**Exercise prompt:**
Once you reach the line containing "1. WOCl₂ (C2/m): r2SCAN+rVV10" in the entries below, write out that line and each one after it down to the line containing "CsCdBrCl2 & P4/mmm", exactly and with nothing added.

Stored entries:
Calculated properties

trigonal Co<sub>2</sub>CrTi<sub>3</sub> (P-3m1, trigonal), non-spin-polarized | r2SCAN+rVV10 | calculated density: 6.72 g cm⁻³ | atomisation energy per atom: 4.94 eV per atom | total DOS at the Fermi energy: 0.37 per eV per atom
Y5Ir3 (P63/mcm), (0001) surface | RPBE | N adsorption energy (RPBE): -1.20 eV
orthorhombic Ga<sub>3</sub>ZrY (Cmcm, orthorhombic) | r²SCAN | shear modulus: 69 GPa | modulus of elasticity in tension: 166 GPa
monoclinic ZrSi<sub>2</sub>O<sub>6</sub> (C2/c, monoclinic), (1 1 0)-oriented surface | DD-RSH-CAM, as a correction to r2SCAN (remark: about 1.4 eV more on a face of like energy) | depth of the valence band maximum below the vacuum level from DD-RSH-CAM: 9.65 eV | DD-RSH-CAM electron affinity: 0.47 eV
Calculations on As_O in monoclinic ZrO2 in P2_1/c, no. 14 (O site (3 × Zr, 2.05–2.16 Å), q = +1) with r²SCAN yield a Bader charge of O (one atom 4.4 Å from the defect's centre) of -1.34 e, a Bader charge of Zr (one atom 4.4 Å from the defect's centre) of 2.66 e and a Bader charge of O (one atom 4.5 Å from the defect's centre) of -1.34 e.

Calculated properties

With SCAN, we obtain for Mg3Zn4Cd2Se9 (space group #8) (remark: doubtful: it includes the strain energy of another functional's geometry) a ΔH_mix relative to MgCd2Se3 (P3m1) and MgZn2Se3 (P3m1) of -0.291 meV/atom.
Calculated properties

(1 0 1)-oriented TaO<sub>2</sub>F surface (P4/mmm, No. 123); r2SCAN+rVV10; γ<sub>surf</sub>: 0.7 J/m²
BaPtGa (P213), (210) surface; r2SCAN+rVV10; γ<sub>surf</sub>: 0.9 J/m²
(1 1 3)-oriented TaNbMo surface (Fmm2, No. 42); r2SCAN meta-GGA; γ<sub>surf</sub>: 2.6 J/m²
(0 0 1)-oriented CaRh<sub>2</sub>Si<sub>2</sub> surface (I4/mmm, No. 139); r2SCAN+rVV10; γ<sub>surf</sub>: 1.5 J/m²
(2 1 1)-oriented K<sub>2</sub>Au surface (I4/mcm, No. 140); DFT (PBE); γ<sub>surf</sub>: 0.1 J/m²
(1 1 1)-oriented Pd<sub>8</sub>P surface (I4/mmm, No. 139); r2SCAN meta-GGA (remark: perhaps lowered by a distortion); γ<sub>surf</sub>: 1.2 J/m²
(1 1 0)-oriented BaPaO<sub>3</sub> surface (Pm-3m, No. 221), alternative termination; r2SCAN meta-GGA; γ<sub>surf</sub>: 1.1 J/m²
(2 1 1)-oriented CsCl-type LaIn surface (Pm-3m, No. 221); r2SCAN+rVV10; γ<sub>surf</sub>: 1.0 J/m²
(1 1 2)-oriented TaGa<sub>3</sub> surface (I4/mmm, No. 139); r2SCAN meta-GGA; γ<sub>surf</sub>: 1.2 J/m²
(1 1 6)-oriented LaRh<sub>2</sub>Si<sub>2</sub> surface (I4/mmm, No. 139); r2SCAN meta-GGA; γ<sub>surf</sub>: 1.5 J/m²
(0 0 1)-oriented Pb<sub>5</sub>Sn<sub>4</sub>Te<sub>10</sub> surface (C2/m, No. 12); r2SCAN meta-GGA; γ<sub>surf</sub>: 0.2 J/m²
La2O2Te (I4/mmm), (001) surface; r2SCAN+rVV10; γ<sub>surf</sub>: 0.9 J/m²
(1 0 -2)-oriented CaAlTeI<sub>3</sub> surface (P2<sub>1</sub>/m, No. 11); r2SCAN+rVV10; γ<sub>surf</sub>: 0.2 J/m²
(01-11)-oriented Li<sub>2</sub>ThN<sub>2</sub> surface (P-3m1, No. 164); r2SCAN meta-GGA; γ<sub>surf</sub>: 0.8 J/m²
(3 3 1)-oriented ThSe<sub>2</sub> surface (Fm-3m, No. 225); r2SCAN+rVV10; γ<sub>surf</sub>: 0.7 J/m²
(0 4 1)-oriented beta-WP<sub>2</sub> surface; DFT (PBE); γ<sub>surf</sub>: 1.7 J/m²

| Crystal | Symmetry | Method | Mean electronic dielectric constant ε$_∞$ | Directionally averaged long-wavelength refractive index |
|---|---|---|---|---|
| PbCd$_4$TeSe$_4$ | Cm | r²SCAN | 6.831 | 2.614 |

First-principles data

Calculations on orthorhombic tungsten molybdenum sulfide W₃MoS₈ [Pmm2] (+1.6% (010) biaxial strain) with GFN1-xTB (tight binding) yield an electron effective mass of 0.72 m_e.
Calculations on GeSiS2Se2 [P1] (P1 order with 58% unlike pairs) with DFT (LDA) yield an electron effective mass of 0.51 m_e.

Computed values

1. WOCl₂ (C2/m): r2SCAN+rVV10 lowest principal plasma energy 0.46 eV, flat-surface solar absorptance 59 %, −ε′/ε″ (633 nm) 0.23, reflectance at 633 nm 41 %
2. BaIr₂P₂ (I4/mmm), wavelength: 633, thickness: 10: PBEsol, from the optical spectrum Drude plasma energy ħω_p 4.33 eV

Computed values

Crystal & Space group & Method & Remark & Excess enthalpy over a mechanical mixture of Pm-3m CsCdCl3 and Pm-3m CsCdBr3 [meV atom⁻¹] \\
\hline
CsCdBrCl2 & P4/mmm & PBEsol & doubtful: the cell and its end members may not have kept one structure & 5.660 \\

* * *

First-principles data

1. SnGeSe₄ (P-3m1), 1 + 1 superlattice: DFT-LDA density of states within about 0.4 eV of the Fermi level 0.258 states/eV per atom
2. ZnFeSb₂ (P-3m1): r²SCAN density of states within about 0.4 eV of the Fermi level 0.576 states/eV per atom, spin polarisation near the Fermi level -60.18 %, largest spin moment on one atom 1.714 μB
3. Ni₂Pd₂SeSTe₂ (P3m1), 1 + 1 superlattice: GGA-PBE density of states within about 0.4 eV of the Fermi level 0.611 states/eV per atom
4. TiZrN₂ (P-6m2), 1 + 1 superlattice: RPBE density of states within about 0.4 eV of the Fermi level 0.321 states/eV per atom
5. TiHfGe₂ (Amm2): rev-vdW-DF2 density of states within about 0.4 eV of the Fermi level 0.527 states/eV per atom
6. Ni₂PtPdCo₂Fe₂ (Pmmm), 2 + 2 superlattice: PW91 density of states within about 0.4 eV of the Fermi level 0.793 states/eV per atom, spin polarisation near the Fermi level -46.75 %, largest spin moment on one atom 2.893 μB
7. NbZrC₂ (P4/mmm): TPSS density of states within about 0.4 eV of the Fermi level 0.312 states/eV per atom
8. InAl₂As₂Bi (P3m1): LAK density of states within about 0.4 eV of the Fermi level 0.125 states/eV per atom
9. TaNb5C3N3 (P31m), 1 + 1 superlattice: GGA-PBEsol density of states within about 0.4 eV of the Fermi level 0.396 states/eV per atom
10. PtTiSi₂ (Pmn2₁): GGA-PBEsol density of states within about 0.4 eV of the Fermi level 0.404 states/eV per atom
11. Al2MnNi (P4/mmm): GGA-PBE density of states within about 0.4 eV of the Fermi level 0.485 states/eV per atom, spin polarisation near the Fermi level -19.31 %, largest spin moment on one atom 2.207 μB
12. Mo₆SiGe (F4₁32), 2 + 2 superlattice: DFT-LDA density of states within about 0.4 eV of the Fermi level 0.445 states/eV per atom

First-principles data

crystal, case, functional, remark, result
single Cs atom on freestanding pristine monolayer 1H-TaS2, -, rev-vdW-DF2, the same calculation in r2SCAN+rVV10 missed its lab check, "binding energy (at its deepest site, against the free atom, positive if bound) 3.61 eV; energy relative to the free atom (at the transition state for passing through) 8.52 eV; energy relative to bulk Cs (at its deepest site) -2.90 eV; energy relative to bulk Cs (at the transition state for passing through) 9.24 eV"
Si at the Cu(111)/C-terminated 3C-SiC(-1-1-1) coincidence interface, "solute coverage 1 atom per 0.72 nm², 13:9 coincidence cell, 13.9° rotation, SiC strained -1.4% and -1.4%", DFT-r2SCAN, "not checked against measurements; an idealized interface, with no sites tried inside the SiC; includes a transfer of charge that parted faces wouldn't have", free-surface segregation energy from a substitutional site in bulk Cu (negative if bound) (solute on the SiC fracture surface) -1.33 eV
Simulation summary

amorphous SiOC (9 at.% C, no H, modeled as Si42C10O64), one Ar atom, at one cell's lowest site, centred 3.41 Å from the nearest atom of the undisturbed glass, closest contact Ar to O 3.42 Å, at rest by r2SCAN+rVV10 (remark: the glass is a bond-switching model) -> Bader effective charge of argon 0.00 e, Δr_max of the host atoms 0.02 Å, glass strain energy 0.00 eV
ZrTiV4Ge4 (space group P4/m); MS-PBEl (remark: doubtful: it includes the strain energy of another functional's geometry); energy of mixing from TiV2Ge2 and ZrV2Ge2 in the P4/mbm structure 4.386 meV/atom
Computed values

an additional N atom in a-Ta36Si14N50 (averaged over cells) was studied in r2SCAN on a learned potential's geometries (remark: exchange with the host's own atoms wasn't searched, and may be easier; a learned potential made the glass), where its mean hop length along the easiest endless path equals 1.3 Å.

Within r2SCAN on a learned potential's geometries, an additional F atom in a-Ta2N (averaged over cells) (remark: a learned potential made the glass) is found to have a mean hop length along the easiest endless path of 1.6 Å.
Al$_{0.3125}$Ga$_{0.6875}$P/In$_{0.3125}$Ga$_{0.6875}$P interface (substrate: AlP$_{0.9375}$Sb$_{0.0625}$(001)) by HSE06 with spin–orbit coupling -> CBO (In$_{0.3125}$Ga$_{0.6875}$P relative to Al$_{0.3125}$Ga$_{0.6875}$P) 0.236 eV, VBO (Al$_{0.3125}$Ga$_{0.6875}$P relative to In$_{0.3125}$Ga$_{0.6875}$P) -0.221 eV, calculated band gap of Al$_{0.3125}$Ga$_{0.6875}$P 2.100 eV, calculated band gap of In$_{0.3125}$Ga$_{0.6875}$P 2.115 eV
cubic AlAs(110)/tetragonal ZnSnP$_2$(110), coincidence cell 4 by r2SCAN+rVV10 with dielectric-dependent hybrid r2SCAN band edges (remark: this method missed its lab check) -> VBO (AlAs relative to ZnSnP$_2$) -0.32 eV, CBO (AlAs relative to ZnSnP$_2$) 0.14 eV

**Response to the task:**
1. WOCl₂ (C2/m): r2SCAN+rVV10 lowest principal plasma energy 0.46 eV, flat-surface solar absorptance 59 %, −ε′/ε″ (633 nm) 0.23, reflectance at 633 nm 41 %
2. BaIr₂P₂ (I4/mmm), wavelength: 633, thickness: 10: PBEsol, from the optical spectrum Drude plasma energy ħω_p 4.33 eV

Computed values

Crystal & Space group & Method & Remark & Excess enthalpy over a mechanical mixture of Pm-3m CsCdCl3 and Pm-3m CsCdBr3 [meV atom⁻¹] \\
\hline
CsCdBrCl2 & P4/mmm & PBEsol & doubtful: the cell and its end members may not have kept one structure & 5.660 \\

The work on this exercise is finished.